Task description:
Reproduce all of the data exactly as written.

Stored data entries

Relaxed point defects in KBa3ZnTa3N8 (P21/c)

Each is one defect in a periodic cell, named by the atoms that it adds and removes. Nearby atoms may have rearranged, and its site needn't be the most stable one. Unless it was free, the lattice is the bulk crystal's, which may come from another functional.

Ta in place of one N atom (Ba24K8N63Ta25Zn8, charge +4), loosely relaxed in r2SCAN:
128
Lattice="11.8592 0 0.001 0 11.9212 0 -0.2414 0 16.3683" pbc="T T T"
N 2.63 8.331 0.096
N 9.144 3.787 0.245
N 5.581 8.556 0.449
N 11.518 8.709 0.506
Ba 4.355 10.91 0.596
Ba 10.237 11.034 0.629
Ba 4.497 6.081 1.008
Ba 10.388 6.239 0.985
Zn 1.641 3.85 1.099
Ta 7.316 8.769 1.087
Zn 7.477 3.472 1.243
N 7.508 10.77 1.203
N 1.547 11.03 1.167
Ta 1.331 9.014 1.261
N 1.149 5.655 1.824
N 7.441 1.652 2.246
N 1.679 2.171 2.168
N 6.582 4.834 2.34
Ba 4.614 2.806 2.405
Ba 10.623 3.047 2.469
Ta 1.294 0.375 2.588
N 7.497 7.855 2.84
Ta 7.241 11.797 2.819
N 11.203 0.432 2.908
N 1.443 8.467 3.333
K 4.504 8.698 3.328
N 5.325 11.503 3.315
Ta 1.662 6.391 3.447
K 10.123 8.678 3.421
Ta 7.517 6.014 3.462
N 9.406 5.432 3.742
N 3.502 5.834 3.752
N 8.537 11.201 4.245
Ta 1.313 10.127 4.437
Ta 4.002 0.031 4.61
K 7.561 2.982 4.648
Ta 10.328 11.892 4.562
K 1.658 3.07 4.796
N 0.561 5.701 4.932
N 4.206 1.807 5.239
N 6.54 6.077 5.164
Ta 10.494 5.835 5.349
Ta 4.586 6.053 5.411
N 11.53 10.514 5.427
N 2.873 10.563 5.47
N 10.058 1.572 5.554
Ba 7.252 8.747 5.615
N 10.257 7.583 6.029
N 4.21 7.75 6.126
Ba 1.356 7.882 6.547
Ba 7.536 0.312 6.862
N 10.127 4.682 6.897
N 4.242 4.755 6.851
Zn 10.413 9.419 6.865
Ta 4.444 2.768 7.003
Zn 4.099 9.619 6.96
Ta 10.347 2.711 7.168
Ba 1.306 0.038 7.481
Ba 7.385 4.911 7.544
N 6.158 2.476 7.731
Ba 1.529 4.678 7.687
N 0.215 2.484 7.835
N 8.746 9.8 7.846
N 5.806 9.805 7.963
N 3.194 2.17 8.302
N 11.675 9.404 8.441
N 9.146 2.052 8.497
N 2.829 9.625 8.594
Ba 10.164 6.945 8.818
Ba 4.373 7.19 8.83
Ta 7.323 9.275 8.996
N 7.34 7.285 9.295
Zn 7.44 2.453 9.415
N 1.478 7.012 9.438
Zn 1.544 2.325 9.471
Ba 4.571 11.824 9.453
Ta 1.295 9.011 9.552
Ba 10.164 11.536 9.563
N 0.725 0.751 10.238
N 7.44 4.37 10.253
N 1.554 4.089 10.388
Ba 4.628 3.339 10.561
N 6.525 1.321 10.725
N 7.517 10.28 10.667
Ba 10.499 3.022 10.838
Ta 7.112 6.12 10.894
Ta 1.17 5.829 11.004
N 11.084 5.832 11.26
N 5.195 6.185 11.297
N 1.106 9.785 11.361
Ta 7.413 0.003 11.724
Ta 1.446 11.688 11.675
K 3.81 8.878 11.788
K 9.959 8.958 11.797
N 3.357 0.172 11.91
N 9.265 0.594 12.063
N 8.194 6.624 12.476
N 2.248 6.219 12.607
K 1.763 2.945 12.844
K 7.297 3.1 12.801
Ta 4.149 5.804 12.936
Ta 9.995 5.918 12.899
N 0.447 0.166 13.32
N 4.414 3.913 13.301
N 6.367 11.636 13.357
Ta 10.363 0.08 13.629
N 9.782 4.102 13.556
Ta 4.406 11.767 13.558
Ba 6.831 8.943 13.846
Ba 0.921 9.253 14.084
N 10.818 7.03 14.191
N 3.951 10.08 14.241
N 10.02 10.254 14.254
N 4.782 6.808 14.399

Response to this task:
Relaxed point defects in KBa3ZnTa3N8 (P21/c)

Each is one defect in a periodic cell, named by the atoms that it adds and removes. Nearby atoms may have rearranged, and its site needn't be the most stable one. Unless it was free, the lattice is the bulk crystal's, which may come from another functional.

Ta in place of one N atom (Ba24K8N63Ta25Zn8, charge +4), loosely relaxed in r2SCAN:
128
Lattice="11.8592 0 0.001 0 11.9212 0 -0.2414 0 16.3683" pbc="T T T"
N 2.63 8.331 0.096
N 9.144 3.787 0.245
N 5.581 8.556 0.449
N 11.518 8.709 0.506
Ba 4.355 10.91 0.596
Ba 10.237 11.034 0.629
Ba 4.497 6.081 1.008
Ba 10.388 6.239 0.985
Zn 1.641 3.85 1.099
Ta 7.316 8.769 1.087
Zn 7.477 3.472 1.243
N 7.508 10.77 1.203
N 1.547 11.03 1.167
Ta 1.331 9.014 1.261
N 1.149 5.655 1.824
N 7.441 1.652 2.246
N 1.679 2.171 2.168
N 6.582 4.834 2.34
Ba 4.614 2.806 2.405
Ba 10.623 3.047 2.469
Ta 1.294 0.375 2.588
N 7.497 7.855 2.84
Ta 7.241 11.797 2.819
N 11.203 0.432 2.908
N 1.443 8.467 3.333
K 4.504 8.698 3.328
N 5.325 11.503 3.315
Ta 1.662 6.391 3.447
K 10.123 8.678 3.421
Ta 7.517 6.014 3.462
N 9.406 5.432 3.742
N 3.502 5.834 3.752
N 8.537 11.201 4.245
Ta 1.313 10.127 4.437
Ta 4.002 0.031 4.61
K 7.561 2.982 4.648
Ta 10.328 11.892 4.562
K 1.658 3.07 4.796
N 0.561 5.701 4.932
N 4.206 1.807 5.239
N 6.54 6.077 5.164
Ta 10.494 5.835 5.349
Ta 4.586 6.053 5.411
N 11.53 10.514 5.427
N 2.873 10.563 5.47
N 10.058 1.572 5.554
Ba 7.252 8.747 5.615
N 10.257 7.583 6.029
N 4.21 7.75 6.126
Ba 1.356 7.882 6.547
Ba 7.536 0.312 6.862
N 10.127 4.682 6.897
N 4.242 4.755 6.851
Zn 10.413 9.419 6.865
Ta 4.444 2.768 7.003
Zn 4.099 9.619 6.96
Ta 10.347 2.711 7.168
Ba 1.306 0.038 7.481
Ba 7.385 4.911 7.544
N 6.158 2.476 7.731
Ba 1.529 4.678 7.687
N 0.215 2.484 7.835
N 8.746 9.8 7.846
N 5.806 9.805 7.963
N 3.194 2.17 8.302
N 11.675 9.404 8.441
N 9.146 2.052 8.497
N 2.829 9.625 8.594
Ba 10.164 6.945 8.818
Ba 4.373 7.19 8.83
Ta 7.323 9.275 8.996
N 7.34 7.285 9.295
Zn 7.44 2.453 9.415
N 1.478 7.012 9.438
Zn 1.544 2.325 9.471
Ba 4.571 11.824 9.453
Ta 1.295 9.011 9.552
Ba 10.164 11.536 9.563
N 0.725 0.751 10.238
N 7.44 4.37 10.253
N 1.554 4.089 10.388
Ba 4.628 3.339 10.561
N 6.525 1.321 10.725
N 7.517 10.28 10.667
Ba 10.499 3.022 10.838
Ta 7.112 6.12 10.894
Ta 1.17 5.829 11.004
N 11.084 5.832 11.26
N 5.195 6.185 11.297
N 1.106 9.785 11.361
Ta 7.413 0.003 11.724
Ta 1.446 11.688 11.675
K 3.81 8.878 11.788
K 9.959 8.958 11.797
N 3.357 0.172 11.91
N 9.265 0.594 12.063
N 8.194 6.624 12.476
N 2.248 6.219 12.607
K 1.763 2.945 12.844
K 7.297 3.1 12.801
Ta 4.149 5.804 12.936
Ta 9.995 5.918 12.899
N 0.447 0.166 13.32
N 4.414 3.913 13.301
N 6.367 11.636 13.357
Ta 10.363 0.08 13.629
N 9.782 4.102 13.556
Ta 4.406 11.767 13.558
Ba 6.831 8.943 13.846
Ba 0.921 9.253 14.084
N 10.818 7.03 14.191
N 3.951 10.08 14.241
N 10.02 10.254 14.254
N 4.782 6.808 14.399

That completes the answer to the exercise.